◆ Task to complete: Report the lines of the material that carry the string "enthalpy".

◆ Recorded data:
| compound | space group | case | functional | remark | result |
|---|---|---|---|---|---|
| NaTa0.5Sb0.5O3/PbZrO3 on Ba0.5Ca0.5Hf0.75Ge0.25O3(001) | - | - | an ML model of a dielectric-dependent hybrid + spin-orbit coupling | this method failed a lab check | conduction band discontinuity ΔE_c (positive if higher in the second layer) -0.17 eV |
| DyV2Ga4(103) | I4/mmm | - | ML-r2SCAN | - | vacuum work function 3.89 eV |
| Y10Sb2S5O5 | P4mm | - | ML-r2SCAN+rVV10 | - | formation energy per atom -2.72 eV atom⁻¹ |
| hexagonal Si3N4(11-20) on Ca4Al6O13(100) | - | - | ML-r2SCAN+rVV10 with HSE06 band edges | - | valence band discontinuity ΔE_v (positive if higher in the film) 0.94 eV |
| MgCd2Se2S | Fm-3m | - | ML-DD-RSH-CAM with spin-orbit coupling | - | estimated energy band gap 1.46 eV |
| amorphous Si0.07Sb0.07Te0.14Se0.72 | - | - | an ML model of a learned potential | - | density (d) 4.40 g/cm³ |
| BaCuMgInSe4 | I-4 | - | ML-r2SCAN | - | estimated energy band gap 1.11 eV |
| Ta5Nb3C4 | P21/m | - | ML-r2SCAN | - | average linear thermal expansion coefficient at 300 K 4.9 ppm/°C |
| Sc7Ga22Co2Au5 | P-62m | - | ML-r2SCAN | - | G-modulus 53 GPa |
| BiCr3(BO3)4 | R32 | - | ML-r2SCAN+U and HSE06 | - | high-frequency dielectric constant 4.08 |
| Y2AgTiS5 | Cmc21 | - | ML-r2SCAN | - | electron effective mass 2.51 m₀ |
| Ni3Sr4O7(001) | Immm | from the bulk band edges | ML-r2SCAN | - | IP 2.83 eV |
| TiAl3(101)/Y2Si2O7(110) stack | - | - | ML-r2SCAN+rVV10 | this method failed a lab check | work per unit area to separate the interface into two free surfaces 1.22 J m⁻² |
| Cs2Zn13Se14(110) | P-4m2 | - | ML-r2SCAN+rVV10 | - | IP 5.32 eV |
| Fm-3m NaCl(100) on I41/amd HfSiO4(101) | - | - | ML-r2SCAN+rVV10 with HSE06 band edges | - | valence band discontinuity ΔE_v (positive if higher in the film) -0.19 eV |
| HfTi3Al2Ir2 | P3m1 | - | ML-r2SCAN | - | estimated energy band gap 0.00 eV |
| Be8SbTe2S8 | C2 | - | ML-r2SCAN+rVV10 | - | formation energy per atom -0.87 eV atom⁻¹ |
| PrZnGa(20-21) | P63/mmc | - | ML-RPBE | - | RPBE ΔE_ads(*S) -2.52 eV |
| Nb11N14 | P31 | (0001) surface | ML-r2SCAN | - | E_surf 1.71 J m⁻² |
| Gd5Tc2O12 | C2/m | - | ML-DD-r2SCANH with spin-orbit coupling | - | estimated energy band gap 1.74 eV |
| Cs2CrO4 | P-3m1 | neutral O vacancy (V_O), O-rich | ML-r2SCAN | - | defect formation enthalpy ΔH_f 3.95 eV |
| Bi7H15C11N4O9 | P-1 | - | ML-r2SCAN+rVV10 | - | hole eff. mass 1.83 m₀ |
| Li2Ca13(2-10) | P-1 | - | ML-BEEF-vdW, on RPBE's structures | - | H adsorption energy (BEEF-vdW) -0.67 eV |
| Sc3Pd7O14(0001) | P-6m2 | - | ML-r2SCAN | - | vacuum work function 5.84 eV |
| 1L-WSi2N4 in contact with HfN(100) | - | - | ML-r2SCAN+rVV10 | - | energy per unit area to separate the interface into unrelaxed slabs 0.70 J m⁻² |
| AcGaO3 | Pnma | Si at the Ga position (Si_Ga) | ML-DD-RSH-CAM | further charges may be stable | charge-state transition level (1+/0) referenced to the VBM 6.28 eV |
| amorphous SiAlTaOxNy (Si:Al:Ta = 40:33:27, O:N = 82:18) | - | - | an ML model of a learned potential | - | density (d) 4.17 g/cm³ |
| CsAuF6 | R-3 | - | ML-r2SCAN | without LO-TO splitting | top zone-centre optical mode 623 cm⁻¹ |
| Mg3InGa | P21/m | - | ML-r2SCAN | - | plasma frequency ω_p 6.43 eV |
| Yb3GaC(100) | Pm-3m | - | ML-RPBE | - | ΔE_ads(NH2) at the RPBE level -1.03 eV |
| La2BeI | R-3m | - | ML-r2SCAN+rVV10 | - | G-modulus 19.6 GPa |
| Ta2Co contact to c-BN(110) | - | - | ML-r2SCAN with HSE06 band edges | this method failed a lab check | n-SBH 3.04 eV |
---
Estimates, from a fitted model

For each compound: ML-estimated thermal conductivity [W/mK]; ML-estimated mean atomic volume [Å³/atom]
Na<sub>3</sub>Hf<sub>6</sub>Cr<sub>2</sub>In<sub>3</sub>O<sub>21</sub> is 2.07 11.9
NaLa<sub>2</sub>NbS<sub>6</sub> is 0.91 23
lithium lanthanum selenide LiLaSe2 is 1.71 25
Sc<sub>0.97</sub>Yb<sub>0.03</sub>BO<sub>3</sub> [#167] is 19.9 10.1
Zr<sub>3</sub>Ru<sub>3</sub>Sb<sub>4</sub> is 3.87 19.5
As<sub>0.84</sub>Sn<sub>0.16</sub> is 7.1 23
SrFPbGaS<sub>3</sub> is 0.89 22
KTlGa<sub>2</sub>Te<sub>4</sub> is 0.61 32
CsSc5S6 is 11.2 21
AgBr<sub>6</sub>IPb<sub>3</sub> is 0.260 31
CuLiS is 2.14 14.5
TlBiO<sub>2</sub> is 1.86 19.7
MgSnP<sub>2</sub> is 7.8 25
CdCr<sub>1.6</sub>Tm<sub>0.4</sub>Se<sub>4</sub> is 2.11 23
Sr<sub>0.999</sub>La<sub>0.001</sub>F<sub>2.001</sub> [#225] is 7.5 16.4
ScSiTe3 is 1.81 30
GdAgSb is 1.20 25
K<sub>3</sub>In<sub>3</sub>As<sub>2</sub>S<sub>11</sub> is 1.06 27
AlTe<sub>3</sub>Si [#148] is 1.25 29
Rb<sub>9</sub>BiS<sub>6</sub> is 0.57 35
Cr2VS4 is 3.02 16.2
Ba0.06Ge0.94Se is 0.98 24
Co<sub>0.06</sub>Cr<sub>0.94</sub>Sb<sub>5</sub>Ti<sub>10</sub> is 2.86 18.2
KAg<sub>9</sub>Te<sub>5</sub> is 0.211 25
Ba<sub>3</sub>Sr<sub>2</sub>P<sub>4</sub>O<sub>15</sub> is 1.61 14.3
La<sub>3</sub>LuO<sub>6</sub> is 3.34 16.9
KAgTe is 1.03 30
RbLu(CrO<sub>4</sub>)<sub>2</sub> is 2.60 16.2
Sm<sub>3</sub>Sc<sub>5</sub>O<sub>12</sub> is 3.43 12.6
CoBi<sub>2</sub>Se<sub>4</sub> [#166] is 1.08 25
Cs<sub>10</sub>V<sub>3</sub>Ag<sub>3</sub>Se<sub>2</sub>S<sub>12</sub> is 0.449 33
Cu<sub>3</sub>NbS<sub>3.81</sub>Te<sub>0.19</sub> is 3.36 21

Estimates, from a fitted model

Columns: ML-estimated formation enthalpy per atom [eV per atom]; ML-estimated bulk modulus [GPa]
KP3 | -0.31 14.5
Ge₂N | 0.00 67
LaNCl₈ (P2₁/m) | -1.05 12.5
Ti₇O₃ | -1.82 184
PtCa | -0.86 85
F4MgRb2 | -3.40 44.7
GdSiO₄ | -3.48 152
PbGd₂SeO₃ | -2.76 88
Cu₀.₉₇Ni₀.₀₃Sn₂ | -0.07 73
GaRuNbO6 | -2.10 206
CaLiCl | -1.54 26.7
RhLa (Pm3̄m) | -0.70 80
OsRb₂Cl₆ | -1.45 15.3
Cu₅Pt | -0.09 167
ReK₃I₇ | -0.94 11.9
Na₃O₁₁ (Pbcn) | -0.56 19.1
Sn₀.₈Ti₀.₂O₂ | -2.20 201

◆ Written response:
| Cs2CrO4 | P-3m1 | neutral O vacancy (V_O), O-rich | ML-r2SCAN | - | defect formation enthalpy ΔH_f 3.95 eV |
Columns: ML-estimated formation enthalpy per atom [eV per atom]; ML-estimated bulk modulus [GPa]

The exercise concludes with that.